--- What you are asked to do ---
All of the records must come back exactly as they were given.

Stored data entries
{"compound": "InₓAl₁₋ₓSb (x = 0.875)/InAs heterojunction, pseudomorphic on In₀.₂₅Al₀.₇₅Sb(001)", "method": "ML-HSE06 + SOC", "remark": "this method failed a lab check", "electron barrier from the first layer into the second [eV]": -0.9}
{"compound": "BaGa₂GeTe₅", "space_group": "I4̄", "system": "Ga hopping between interstitial positions, ion charge: 1, path: the easiest", "method": "ML-HSE06 on a learned potential's paths", "migration barrier [eV]": 0.6}
{"compound": "CoSn2 on GaAs(001)", "method": "ML-r²SCAN with HSE06 band edges", "remark": "this method failed a lab check", "electron barrier [eV]": 0.7}
{"compound": "amorphous Ge21Te49Se30", "method": "ML-r²SCAN+D3", "remark": "a learned potential made the glass", "predicted gap without tail states [eV]": 1.2}
{"compound": "HgCdTe₂", "space_group": "C2/m", "method": "ML-DFT-r2SCAN", "shear modulus [GPa]": 9}
{"compound": "amorphous Ca₀.₆₇Ti₀.₂Si₀.₁₃O₁.₃₃", "method": "ML-DFT-r2SCAN", "remark": "a learned potential made the glass", "formation energy [eV/atom]": -3.2}
{"compound": "Be₃SeS₂", "space_group": "Cmc2₁", "system": "temperature: 300", "method": "ML-r²SCAN+rVV10", "mean lattice thermal conductivity with one isotope of each element at 300 K by the Boltzmann equation in r2SCAN [W/(m K)]": 61}
{"compound": "GeTaO₃", "space_group": "C2/m", "system": "(1 1 0)-oriented surface", "method": "ML-r²SCAN+U+rVV10", "surface energy [J/m²]": 0.6}
{"compound": "Cd₃Se₂S", "space_group": "P3m1", "system": "In(Cd)", "method": "an ML model of the study of a defect (r²SCAN+rVV10, against HSE06's band edges)", "remark": "further charges may be stable", "defect's formation energy in mid-gap, under the growth that favours it [eV]": -0.5}
{"compound": "RuAlCl₆", "space_group": "C2", "method": "ML-r²SCAN+U+rVV10", "mean electron effective mass [electron masses]": 15}
{"compound": "Cs₆OBr₄", "space_group": "R3̄c", "method": "ML-r²SCAN and r²SCAN+rVV10", "static dielectric constant": 6.5}
{"compound": "Ir₂In", "space_group": "Pnma", "system": "neutral v(Ir), at the Ir-rich extreme", "method": "ML-DFT-r2SCAN", "formation energy [eV]": 0.2}
{"compound": "La₄Cu₂O", "space_group": "C2/m", "method": "ML-DFT-r2SCAN", "predicted band gap [eV]": 0.0}
{"compound": "LaₓY₁₋ₓScO₃ (x = 0.5)/KTaO₃ heterojunction, pseudomorphic on YScO₃(001)", "method": "an ML model of a dielectric-dependent hybrid + SOC", "remark": "this method failed a lab check", "hole barrier from the first layer into the second [eV]": 0.1}
{"compound": "MgUF₆", "space_group": "P6₃mc", "method": "ML-r²SCAN+U", "remark": "without LO-TO splitting", "highest zone-center phonon frequency [cm⁻¹]": 585}
{"compound": "BaCaCu₂O₄", "space_group": "P1", "method": "ML-r²SCAN+rVV10", "formation energy [eV per atom]": -1.9}
{"compound": "Na₄NH", "space_group": "Pcca", "method": "ML-DFT-r2SCAN", "remark": "without LO-TO splitting", "highest zone-center phonon frequency [cm⁻¹]": 970}
{"compound": "YZr₂As₃", "space_group": "P6₃/mmc", "system": "(101̄0)-oriented surface", "method": "an ML model of the study of adsorption in HSE06+D4 (starting from r²SCAN's structures)", "adsorption energy of CO by HSE06+D4 [eV]": -1.3}
{"compound": "amorphous Si₀.₅₃Mg₀.₃₄Zr₀.₁₃O₁.₆₆", "method": "ML-r²SCAN+rVV10", "remark": "a learned potential made the glass", "Young's modulus [GPa]": 93}
{"compound": "Mn₃Be₉Ni₈Rh₄", "space_group": "R3m", "method": "ML-DFT-r2SCAN", "bulk modulus [GPa]": 186}
{"compound": "Rb₃LaBi₂Te₆", "space_group": "C2/m", "method": "ML-DFT-HSE06", "predicted band gap [eV]": 2.3}
{"compound": "MgY₄Al₆O₁₆", "space_group": "C2", "method": "ML-DFT-r2SCAN", "electronic permittivity by r2SCAN": 3.4}
{"compound": "amorphous Zr82W18 oxide", "method": "ML-r²SCAN+rVV10", "remark": "a learned potential made the glass", "formation energy [eV/atom]": -3.3}
{"compound": "SrIn₂Se₄", "space_group": "Pmna", "method": "ML-DFT-r2SCAN", "hole mass [m_e]": 1.1}
{"compound": "Sn₂TiO₆", "space_group": "P4₂/mnm", "method": "ML-DFT-r2SCAN", "hole mass [m_e]": 1.6}
{"compound": "amorphous Ba₀.₈₄Ti₀.₀₉Ga₀.₀₇O₁.₁₂₅", "method": "ML-r²SCAN+rVV10", "remark": "a learned potential made the glass", "density [g/cm³]": 5.4}
{"compound": "TiPdO4", "space_group": "Pnc2", "method": "ML-DFT-r2SCAN", "bulk modulus [GPa]": 213}
{"compound": "orthorhombic ytterbium orthoaluminate", "method": "ML-DFT-r2SCAN", "shear modulus [GPa]": 128}
{"compound": "CaTe₂O₇", "space_group": "Imma", "method": "ML-DFT-r2SCAN", "formation energy [eV per atom]": -1.5}
{"compound": "cubic HoTe(100) on top of cubic MgAl₂O₄(100)", "method": "ML-r²SCAN+rVV10", "remark": "this method failed a lab check", "work of separation [J/m²]": 1.7}
{"compound": "amorphous Cu₄₅Si₅₅", "method": "ML-DFT-r2SCAN", "remark": "a learned potential made the glass; the modulus is about 15% above a fully relaxed glass's", "Young's modulus [GPa]": 101}
{"compound": "La", "space_group": "P63/mmc", "system": "dilute Ca solute", "method": "ML-DFT-r2SCAN", "heat of solution from its element [eV]": 0.2}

--- Solution to this task ---
{"compound": "InₓAl₁₋ₓSb (x = 0.875)/InAs heterojunction, pseudomorphic on In₀.₂₅Al₀.₇₅Sb(001)", "method": "ML-HSE06 + SOC", "remark": "this method failed a lab check", "electron barrier from the first layer into the second [eV]": -0.9}
{"compound": "BaGa₂GeTe₅", "space_group": "I4̄", "system": "Ga hopping between interstitial positions, ion charge: 1, path: the easiest", "method": "ML-HSE06 on a learned potential's paths", "migration barrier [eV]": 0.6}
{"compound": "CoSn2 on GaAs(001)", "method": "ML-r²SCAN with HSE06 band edges", "remark": "this method failed a lab check", "electron barrier [eV]": 0.7}
{"compound": "amorphous Ge21Te49Se30", "method": "ML-r²SCAN+D3", "remark": "a learned potential made the glass", "predicted gap without tail states [eV]": 1.2}
{"compound": "HgCdTe₂", "space_group": "C2/m", "method": "ML-DFT-r2SCAN", "shear modulus [GPa]": 9}
{"compound": "amorphous Ca₀.₆₇Ti₀.₂Si₀.₁₃O₁.₃₃", "method": "ML-DFT-r2SCAN", "remark": "a learned potential made the glass", "formation energy [eV/atom]": -3.2}
{"compound": "Be₃SeS₂", "space_group": "Cmc2₁", "system": "temperature: 300", "method": "ML-r²SCAN+rVV10", "mean lattice thermal conductivity with one isotope of each element at 300 K by the Boltzmann equation in r2SCAN [W/(m K)]": 61}
{"compound": "GeTaO₃", "space_group": "C2/m", "system": "(1 1 0)-oriented surface", "method": "ML-r²SCAN+U+rVV10", "surface energy [J/m²]": 0.6}
{"compound": "Cd₃Se₂S", "space_group": "P3m1", "system": "In(Cd)", "method": "an ML model of the study of a defect (r²SCAN+rVV10, against HSE06's band edges)", "remark": "further charges may be stable", "defect's formation energy in mid-gap, under the growth that favours it [eV]": -0.5}
{"compound": "RuAlCl₆", "space_group": "C2", "method": "ML-r²SCAN+U+rVV10", "mean electron effective mass [electron masses]": 15}
{"compound": "Cs₆OBr₄", "space_group": "R3̄c", "method": "ML-r²SCAN and r²SCAN+rVV10", "static dielectric constant": 6.5}
{"compound": "Ir₂In", "space_group": "Pnma", "system": "neutral v(Ir), at the Ir-rich extreme", "method": "ML-DFT-r2SCAN", "formation energy [eV]": 0.2}
{"compound": "La₄Cu₂O", "space_group": "C2/m", "method": "ML-DFT-r2SCAN", "predicted band gap [eV]": 0.0}
{"compound": "LaₓY₁₋ₓScO₃ (x = 0.5)/KTaO₃ heterojunction, pseudomorphic on YScO₃(001)", "method": "an ML model of a dielectric-dependent hybrid + SOC", "remark": "this method failed a lab check", "hole barrier from the first layer into the second [eV]": 0.1}
{"compound": "MgUF₆", "space_group": "P6₃mc", "method": "ML-r²SCAN+U", "remark": "without LO-TO splitting", "highest zone-center phonon frequency [cm⁻¹]": 585}
{"compound": "BaCaCu₂O₄", "space_group": "P1", "method": "ML-r²SCAN+rVV10", "formation energy [eV per atom]": -1.9}
{"compound": "Na₄NH", "space_group": "Pcca", "method": "ML-DFT-r2SCAN", "remark": "without LO-TO splitting", "highest zone-center phonon frequency [cm⁻¹]": 970}
{"compound": "YZr₂As₃", "space_group": "P6₃/mmc", "system": "(101̄0)-oriented surface", "method": "an ML model of the study of adsorption in HSE06+D4 (starting from r²SCAN's structures)", "adsorption energy of CO by HSE06+D4 [eV]": -1.3}
{"compound": "amorphous Si₀.₅₃Mg₀.₃₄Zr₀.₁₃O₁.₆₆", "method": "ML-r²SCAN+rVV10", "remark": "a learned potential made the glass", "Young's modulus [GPa]": 93}
{"compound": "Mn₃Be₉Ni₈Rh₄", "space_group": "R3m", "method": "ML-DFT-r2SCAN", "bulk modulus [GPa]": 186}
{"compound": "Rb₃LaBi₂Te₆", "space_group": "C2/m", "method": "ML-DFT-HSE06", "predicted band gap [eV]": 2.3}
{"compound": "MgY₄Al₆O₁₆", "space_group": "C2", "method": "ML-DFT-r2SCAN", "electronic permittivity by r2SCAN": 3.4}
{"compound": "amorphous Zr82W18 oxide", "method": "ML-r²SCAN+rVV10", "remark": "a learned potential made the glass", "formation energy [eV/atom]": -3.3}
{"compound": "SrIn₂Se₄", "space_group": "Pmna", "method": "ML-DFT-r2SCAN", "hole mass [m_e]": 1.1}
{"compound": "Sn₂TiO₆", "space_group": "P4₂/mnm", "method": "ML-DFT-r2SCAN", "hole mass [m_e]": 1.6}
{"compound": "amorphous Ba₀.₈₄Ti₀.₀₉Ga₀.₀₇O₁.₁₂₅", "method": "ML-r²SCAN+rVV10", "remark": "a learned potential made the glass", "density [g/cm³]": 5.4}
{"compound": "TiPdO4", "space_group": "Pnc2", "method": "ML-DFT-r2SCAN", "bulk modulus [GPa]": 213}
{"compound": "orthorhombic ytterbium orthoaluminate", "method": "ML-DFT-r2SCAN", "shear modulus [GPa]": 128}
{"compound": "CaTe₂O₇", "space_group": "Imma", "method": "ML-DFT-r2SCAN", "formation energy [eV per atom]": -1.5}
{"compound": "cubic HoTe(100) on top of cubic MgAl₂O₄(100)", "method": "ML-r²SCAN+rVV10", "remark": "this method failed a lab check", "work of separation [J/m²]": 1.7}
{"compound": "amorphous Cu₄₅Si₅₅", "method": "ML-DFT-r2SCAN", "remark": "a learned potential made the glass; the modulus is about 15% above a fully relaxed glass's", "Young's modulus [GPa]": 101}
{"compound": "La", "space_group": "P63/mmc", "system": "dilute Ca solute", "method": "ML-DFT-r2SCAN", "heat of solution from its element [eV]": 0.2}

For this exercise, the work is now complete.